### Task to complete
What lines in the material hold the string "network"? Return every one of them.

== Segment start ==

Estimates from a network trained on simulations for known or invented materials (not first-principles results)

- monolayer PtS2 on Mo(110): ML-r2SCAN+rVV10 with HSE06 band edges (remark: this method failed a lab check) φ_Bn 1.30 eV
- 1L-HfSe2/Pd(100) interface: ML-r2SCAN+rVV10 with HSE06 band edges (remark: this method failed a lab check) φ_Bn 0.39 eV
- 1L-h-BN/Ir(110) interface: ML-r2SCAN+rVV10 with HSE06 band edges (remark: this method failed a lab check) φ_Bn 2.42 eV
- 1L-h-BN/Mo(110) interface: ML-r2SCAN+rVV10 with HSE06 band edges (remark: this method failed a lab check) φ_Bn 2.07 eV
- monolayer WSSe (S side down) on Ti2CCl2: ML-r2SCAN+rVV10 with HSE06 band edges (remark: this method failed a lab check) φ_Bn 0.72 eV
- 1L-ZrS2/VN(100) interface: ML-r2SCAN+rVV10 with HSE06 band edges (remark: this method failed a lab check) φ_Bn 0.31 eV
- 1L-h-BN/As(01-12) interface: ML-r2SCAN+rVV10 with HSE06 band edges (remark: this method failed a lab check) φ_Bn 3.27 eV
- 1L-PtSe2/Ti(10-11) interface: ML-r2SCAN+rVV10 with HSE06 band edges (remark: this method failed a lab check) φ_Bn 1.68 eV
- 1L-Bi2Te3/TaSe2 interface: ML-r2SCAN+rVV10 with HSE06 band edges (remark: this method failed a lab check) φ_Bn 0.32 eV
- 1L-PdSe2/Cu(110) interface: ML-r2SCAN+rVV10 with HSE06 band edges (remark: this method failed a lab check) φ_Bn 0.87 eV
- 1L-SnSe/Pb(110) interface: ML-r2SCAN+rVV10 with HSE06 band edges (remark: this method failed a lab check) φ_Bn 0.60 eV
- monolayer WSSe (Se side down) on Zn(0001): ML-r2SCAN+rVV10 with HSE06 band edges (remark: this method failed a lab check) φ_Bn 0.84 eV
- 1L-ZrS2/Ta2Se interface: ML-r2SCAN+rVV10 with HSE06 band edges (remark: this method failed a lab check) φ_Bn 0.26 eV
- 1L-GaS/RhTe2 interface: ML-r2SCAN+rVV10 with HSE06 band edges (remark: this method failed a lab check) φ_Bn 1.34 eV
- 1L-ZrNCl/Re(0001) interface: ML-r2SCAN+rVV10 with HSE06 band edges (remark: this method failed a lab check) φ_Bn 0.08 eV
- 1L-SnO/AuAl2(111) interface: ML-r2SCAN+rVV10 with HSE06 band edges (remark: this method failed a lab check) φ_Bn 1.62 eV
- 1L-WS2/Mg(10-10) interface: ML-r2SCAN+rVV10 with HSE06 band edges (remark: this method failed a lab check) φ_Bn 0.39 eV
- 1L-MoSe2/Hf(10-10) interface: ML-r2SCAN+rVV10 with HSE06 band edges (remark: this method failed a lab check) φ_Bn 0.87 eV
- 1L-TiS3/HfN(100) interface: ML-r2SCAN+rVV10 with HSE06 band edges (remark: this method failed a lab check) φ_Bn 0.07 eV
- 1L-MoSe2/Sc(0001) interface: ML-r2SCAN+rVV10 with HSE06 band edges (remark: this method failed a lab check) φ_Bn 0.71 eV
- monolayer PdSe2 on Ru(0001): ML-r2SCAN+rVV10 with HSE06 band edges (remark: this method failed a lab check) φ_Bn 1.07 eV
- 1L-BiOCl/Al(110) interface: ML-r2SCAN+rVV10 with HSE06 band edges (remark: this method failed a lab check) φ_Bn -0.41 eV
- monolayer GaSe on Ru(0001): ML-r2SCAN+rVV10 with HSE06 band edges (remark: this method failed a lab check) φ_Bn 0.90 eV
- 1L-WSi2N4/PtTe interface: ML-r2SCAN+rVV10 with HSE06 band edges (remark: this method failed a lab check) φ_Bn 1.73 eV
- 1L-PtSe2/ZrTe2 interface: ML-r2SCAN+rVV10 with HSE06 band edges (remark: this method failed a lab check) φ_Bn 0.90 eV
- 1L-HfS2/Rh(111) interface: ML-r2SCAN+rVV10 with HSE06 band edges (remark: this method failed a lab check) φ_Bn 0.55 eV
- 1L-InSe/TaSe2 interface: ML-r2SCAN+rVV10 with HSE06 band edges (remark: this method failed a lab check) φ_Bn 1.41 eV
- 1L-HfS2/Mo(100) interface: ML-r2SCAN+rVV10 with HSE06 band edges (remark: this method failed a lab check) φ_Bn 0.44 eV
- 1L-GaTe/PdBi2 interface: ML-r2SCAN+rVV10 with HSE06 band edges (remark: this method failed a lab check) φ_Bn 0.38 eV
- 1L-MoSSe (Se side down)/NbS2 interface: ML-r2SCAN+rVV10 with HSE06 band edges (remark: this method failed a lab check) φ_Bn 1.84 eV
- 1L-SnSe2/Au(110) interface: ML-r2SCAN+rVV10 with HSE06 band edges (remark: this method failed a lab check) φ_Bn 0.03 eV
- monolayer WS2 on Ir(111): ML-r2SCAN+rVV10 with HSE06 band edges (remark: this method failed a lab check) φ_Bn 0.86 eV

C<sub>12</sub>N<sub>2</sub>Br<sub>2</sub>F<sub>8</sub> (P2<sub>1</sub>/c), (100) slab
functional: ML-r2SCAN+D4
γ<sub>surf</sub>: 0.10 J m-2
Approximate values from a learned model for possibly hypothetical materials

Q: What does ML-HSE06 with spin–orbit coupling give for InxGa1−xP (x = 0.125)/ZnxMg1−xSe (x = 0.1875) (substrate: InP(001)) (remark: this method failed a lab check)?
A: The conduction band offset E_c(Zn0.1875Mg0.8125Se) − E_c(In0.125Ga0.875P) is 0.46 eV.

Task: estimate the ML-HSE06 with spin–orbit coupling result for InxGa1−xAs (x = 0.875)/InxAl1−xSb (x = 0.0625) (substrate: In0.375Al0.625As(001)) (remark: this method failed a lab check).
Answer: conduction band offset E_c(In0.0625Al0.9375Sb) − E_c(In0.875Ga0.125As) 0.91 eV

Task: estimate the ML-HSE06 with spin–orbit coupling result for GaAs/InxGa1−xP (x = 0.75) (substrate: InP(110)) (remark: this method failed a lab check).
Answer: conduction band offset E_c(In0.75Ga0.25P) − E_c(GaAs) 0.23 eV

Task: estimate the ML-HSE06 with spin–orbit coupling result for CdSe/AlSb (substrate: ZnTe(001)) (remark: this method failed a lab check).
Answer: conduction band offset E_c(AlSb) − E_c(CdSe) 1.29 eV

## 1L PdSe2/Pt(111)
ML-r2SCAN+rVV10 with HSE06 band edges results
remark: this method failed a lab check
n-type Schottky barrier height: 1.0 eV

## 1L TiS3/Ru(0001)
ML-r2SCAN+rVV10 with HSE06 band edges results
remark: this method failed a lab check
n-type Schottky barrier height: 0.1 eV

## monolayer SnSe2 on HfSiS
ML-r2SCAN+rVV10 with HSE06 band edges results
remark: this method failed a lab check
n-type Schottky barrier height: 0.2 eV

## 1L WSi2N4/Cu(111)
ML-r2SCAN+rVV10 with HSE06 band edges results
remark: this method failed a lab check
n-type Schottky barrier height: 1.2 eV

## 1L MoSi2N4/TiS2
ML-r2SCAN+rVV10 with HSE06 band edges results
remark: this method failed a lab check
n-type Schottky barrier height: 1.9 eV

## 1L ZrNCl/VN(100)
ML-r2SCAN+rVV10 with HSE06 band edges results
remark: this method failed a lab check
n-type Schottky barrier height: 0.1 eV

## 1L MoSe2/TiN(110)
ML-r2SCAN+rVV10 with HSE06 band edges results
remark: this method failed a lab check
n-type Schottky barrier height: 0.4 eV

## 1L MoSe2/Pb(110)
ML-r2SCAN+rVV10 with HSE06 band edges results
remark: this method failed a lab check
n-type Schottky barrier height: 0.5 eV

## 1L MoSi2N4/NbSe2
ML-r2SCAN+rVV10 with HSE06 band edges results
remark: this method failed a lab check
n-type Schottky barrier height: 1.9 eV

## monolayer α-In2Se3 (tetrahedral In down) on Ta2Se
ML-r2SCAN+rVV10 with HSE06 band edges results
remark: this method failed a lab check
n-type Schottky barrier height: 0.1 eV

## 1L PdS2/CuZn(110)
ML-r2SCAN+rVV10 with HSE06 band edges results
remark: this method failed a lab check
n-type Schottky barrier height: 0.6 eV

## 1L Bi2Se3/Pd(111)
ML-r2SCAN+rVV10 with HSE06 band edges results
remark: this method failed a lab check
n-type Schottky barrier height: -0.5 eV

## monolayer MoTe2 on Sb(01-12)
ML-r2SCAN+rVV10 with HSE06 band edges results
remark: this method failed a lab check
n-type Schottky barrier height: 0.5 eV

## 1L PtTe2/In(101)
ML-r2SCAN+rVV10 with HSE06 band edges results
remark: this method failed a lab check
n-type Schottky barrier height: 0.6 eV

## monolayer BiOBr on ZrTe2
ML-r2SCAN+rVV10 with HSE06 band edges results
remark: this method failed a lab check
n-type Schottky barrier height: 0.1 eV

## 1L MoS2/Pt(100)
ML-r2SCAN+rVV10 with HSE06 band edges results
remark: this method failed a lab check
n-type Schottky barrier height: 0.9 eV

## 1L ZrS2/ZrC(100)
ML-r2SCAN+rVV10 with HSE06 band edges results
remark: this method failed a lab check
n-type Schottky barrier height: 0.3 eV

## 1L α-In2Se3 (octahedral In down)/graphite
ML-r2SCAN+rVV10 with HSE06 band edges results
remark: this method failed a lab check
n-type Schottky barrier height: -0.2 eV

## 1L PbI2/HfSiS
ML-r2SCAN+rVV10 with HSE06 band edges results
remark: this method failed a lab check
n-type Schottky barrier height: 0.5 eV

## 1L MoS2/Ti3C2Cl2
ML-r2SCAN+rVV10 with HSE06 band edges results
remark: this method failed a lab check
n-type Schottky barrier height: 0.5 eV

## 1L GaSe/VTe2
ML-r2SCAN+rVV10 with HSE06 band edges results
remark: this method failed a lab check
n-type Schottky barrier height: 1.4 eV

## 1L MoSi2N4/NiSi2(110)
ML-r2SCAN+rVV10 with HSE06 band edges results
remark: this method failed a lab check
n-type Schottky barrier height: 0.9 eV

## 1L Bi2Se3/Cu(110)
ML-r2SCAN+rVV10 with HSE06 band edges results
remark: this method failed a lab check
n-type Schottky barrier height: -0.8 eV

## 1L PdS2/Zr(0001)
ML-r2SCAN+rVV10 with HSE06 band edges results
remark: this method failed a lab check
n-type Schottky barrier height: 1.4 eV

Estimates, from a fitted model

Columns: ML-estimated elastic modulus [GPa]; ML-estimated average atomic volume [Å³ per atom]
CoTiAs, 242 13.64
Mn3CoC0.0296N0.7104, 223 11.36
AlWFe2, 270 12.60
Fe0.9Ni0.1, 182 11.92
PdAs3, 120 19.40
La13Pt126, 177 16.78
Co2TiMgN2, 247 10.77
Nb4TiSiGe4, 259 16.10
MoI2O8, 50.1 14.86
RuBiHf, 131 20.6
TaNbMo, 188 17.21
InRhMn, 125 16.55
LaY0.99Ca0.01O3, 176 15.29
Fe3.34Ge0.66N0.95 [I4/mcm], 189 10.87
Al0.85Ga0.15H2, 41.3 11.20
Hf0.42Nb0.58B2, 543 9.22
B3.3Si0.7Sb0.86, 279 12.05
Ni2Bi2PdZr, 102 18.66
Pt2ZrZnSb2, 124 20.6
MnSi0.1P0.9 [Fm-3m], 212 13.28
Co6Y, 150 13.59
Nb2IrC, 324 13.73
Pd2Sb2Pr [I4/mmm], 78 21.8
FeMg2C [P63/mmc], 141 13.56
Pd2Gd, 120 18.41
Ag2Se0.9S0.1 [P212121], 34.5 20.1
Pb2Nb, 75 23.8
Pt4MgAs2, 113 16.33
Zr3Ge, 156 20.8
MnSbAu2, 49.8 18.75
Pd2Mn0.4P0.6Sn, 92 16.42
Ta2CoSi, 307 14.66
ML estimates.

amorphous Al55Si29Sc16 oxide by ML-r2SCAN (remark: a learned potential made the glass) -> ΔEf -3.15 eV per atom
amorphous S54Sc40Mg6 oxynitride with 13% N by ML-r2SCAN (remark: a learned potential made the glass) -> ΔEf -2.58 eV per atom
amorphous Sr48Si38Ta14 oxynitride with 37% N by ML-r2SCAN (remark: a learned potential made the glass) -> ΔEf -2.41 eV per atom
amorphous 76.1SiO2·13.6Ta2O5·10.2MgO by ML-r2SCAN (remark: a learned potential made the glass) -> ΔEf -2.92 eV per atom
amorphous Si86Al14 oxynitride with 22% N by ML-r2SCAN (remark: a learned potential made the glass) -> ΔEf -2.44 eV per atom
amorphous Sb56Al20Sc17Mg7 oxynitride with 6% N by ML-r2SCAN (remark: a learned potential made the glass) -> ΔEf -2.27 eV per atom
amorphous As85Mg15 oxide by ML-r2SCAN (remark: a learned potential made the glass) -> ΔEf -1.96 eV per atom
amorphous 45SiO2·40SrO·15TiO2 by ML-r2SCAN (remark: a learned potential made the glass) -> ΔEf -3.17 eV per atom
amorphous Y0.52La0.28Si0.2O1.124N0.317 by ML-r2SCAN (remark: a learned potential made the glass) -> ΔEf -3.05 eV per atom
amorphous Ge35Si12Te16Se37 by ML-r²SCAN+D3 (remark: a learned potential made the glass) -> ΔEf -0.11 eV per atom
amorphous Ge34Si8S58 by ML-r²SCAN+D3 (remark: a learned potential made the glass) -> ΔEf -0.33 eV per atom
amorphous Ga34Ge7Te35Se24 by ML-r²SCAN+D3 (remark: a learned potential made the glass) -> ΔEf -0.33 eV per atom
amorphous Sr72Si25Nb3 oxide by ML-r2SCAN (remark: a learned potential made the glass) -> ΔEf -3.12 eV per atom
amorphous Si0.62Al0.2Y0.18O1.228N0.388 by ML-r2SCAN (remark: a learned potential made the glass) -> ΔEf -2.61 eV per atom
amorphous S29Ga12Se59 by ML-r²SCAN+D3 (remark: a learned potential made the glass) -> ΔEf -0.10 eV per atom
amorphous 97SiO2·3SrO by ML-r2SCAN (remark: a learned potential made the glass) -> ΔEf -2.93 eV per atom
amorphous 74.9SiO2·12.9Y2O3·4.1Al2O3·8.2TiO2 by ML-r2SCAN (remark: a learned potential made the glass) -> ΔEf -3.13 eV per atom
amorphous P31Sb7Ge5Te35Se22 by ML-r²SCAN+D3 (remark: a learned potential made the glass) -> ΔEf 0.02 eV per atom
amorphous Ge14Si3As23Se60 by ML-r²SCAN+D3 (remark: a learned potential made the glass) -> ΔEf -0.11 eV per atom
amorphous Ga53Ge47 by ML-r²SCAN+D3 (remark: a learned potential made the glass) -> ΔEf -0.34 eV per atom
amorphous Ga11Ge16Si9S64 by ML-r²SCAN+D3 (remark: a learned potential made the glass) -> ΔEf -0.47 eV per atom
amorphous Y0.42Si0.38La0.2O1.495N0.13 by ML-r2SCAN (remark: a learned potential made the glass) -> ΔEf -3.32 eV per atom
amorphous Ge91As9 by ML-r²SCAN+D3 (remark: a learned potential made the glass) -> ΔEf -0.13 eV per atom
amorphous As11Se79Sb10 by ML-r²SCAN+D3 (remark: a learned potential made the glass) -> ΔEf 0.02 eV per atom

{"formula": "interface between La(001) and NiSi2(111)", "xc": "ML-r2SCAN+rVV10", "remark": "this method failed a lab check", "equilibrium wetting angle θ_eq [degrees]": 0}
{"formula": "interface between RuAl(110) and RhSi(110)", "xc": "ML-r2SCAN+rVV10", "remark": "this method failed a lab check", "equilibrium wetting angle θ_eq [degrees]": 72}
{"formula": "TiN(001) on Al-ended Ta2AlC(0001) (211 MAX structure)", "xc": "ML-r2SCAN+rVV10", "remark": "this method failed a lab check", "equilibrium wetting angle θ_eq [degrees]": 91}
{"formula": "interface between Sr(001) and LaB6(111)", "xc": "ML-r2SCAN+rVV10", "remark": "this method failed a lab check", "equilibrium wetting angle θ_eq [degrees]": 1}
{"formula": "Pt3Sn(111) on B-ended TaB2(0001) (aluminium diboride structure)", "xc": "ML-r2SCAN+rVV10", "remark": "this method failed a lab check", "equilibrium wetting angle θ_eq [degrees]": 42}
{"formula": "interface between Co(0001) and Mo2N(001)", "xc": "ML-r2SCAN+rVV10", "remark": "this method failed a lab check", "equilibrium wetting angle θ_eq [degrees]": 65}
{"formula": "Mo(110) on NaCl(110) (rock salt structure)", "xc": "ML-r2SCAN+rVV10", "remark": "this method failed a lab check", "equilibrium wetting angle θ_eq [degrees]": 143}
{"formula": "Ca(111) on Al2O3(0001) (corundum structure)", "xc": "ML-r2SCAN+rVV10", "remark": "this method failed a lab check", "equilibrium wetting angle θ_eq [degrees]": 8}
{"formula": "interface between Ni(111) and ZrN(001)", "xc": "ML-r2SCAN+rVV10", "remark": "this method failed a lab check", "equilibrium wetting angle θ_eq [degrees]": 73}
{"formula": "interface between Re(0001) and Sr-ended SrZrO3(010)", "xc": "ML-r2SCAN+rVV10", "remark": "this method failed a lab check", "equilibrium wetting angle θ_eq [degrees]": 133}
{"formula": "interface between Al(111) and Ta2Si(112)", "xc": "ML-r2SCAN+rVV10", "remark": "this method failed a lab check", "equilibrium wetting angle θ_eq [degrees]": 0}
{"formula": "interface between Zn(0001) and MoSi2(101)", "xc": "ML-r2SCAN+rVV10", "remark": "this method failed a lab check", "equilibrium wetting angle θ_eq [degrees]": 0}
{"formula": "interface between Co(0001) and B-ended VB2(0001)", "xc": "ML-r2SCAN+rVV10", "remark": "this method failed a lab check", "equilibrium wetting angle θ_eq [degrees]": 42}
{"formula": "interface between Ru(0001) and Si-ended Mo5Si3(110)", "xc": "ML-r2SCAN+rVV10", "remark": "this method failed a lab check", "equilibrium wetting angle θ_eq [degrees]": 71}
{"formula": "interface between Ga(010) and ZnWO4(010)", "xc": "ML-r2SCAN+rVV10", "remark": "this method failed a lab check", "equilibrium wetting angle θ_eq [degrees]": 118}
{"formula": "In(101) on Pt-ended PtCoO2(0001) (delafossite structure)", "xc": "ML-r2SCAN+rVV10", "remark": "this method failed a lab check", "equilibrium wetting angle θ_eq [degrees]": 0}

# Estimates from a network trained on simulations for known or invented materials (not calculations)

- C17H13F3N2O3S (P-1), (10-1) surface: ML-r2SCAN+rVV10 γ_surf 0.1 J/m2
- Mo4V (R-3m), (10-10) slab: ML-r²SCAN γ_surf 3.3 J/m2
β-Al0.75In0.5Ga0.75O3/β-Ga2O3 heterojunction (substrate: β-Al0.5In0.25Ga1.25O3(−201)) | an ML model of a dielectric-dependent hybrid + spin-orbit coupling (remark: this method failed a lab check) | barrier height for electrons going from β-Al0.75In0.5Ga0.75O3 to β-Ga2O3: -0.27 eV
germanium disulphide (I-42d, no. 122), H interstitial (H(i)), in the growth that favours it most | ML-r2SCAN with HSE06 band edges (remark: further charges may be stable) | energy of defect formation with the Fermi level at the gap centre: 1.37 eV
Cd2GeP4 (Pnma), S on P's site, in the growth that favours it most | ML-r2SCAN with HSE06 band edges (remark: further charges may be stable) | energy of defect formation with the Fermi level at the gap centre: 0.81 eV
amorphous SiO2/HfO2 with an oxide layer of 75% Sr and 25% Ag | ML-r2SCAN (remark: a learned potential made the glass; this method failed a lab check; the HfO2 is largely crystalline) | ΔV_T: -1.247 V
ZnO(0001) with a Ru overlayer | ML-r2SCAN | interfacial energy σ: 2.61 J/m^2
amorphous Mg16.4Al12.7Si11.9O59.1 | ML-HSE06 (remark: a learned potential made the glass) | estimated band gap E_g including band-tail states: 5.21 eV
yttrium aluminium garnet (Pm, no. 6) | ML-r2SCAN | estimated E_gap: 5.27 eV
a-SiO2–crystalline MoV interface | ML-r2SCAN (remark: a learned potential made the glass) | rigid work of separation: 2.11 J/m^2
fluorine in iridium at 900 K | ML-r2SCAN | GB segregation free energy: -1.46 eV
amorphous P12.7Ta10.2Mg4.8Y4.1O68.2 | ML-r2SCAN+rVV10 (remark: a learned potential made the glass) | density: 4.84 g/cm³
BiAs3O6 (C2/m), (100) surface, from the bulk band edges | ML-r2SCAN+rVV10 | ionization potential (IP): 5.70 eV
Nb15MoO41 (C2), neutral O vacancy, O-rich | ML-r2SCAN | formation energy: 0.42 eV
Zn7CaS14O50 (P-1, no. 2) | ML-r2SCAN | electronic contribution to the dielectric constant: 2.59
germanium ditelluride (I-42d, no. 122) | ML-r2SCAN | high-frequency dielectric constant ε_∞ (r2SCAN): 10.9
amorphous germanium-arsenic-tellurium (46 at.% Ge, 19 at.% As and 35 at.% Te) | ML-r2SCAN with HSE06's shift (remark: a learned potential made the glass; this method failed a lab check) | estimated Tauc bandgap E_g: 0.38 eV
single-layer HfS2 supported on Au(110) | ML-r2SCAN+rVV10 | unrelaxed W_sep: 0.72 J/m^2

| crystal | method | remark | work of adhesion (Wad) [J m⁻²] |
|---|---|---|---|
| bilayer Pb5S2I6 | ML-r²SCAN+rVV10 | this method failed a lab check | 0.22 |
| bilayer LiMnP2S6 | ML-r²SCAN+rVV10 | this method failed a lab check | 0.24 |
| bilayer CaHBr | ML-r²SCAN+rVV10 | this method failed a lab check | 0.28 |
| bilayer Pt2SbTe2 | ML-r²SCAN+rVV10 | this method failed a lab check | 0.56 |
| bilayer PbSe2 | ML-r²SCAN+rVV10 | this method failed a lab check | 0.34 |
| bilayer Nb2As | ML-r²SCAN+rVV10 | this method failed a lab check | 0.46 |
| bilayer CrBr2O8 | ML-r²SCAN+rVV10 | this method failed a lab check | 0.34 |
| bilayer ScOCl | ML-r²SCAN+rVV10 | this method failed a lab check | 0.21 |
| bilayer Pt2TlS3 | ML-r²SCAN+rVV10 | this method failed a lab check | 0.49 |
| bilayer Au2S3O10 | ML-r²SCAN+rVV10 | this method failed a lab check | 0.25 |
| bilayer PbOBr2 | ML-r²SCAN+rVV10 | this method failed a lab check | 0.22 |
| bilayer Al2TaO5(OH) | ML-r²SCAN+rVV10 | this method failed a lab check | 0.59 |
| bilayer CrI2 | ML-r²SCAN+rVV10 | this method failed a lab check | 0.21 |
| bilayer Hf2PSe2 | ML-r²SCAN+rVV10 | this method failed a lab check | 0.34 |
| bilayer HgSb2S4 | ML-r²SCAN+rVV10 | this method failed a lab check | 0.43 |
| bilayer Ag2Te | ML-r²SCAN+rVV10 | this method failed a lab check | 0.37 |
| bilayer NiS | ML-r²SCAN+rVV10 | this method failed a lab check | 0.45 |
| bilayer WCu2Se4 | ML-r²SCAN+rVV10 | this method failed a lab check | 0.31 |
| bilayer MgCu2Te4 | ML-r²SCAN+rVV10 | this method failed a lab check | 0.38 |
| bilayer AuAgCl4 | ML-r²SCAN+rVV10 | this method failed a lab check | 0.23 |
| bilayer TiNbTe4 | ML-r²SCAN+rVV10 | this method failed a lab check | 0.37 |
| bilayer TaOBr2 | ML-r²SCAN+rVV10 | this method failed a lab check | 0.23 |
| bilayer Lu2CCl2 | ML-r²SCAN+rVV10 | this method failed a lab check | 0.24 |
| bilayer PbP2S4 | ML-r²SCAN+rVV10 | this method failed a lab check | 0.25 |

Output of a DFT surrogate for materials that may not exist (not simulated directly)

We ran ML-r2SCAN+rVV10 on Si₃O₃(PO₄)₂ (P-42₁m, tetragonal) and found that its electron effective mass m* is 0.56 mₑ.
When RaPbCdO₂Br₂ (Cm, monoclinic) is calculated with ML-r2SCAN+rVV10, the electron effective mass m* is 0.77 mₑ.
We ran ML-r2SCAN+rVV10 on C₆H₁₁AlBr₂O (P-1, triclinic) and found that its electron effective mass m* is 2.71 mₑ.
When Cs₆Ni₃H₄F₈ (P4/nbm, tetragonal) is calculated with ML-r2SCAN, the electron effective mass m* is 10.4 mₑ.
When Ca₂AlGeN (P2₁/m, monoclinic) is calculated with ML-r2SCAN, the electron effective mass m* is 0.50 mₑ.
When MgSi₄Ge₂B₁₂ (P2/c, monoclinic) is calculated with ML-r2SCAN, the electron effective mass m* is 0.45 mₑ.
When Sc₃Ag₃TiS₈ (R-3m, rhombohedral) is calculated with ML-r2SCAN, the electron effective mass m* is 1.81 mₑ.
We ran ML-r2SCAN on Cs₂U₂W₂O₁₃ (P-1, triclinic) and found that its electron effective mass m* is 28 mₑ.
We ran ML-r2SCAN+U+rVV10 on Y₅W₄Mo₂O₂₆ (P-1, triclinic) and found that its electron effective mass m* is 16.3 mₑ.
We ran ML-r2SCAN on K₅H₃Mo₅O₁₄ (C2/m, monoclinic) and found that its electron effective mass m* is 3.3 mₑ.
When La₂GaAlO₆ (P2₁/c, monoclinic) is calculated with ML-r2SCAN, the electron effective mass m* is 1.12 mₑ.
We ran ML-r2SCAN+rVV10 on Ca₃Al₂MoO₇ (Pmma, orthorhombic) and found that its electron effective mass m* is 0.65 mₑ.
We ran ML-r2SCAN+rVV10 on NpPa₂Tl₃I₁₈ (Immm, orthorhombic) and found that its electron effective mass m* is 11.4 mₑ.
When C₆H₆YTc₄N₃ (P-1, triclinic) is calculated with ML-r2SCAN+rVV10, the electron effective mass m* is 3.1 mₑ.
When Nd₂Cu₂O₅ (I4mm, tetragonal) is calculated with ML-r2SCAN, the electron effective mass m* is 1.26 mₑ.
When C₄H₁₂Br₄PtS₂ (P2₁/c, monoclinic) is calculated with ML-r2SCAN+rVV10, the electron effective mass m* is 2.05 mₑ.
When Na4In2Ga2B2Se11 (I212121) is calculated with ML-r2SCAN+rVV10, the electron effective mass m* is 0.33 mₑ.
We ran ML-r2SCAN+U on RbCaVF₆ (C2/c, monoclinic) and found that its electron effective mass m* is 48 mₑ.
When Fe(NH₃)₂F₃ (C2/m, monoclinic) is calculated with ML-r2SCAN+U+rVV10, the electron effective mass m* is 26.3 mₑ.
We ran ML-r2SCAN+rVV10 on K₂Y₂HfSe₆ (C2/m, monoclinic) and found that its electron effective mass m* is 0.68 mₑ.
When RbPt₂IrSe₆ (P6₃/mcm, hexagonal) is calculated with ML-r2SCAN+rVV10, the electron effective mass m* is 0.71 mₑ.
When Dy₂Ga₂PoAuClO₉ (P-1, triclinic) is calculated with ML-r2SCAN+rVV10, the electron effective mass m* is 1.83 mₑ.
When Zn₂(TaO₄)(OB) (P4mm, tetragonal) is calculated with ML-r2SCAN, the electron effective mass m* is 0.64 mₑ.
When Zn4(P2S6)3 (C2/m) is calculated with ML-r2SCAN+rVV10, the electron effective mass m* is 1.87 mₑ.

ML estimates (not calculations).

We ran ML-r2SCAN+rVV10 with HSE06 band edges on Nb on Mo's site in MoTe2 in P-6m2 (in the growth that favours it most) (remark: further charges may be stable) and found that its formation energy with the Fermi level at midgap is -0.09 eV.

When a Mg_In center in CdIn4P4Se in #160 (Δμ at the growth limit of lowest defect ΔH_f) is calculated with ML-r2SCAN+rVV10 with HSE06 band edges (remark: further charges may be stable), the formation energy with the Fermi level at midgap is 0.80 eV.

== Segment end ==

### Expected answer
Estimates from a network trained on simulations for known or invented materials (not first-principles results)
# Estimates from a network trained on simulations for known or invented materials (not calculations)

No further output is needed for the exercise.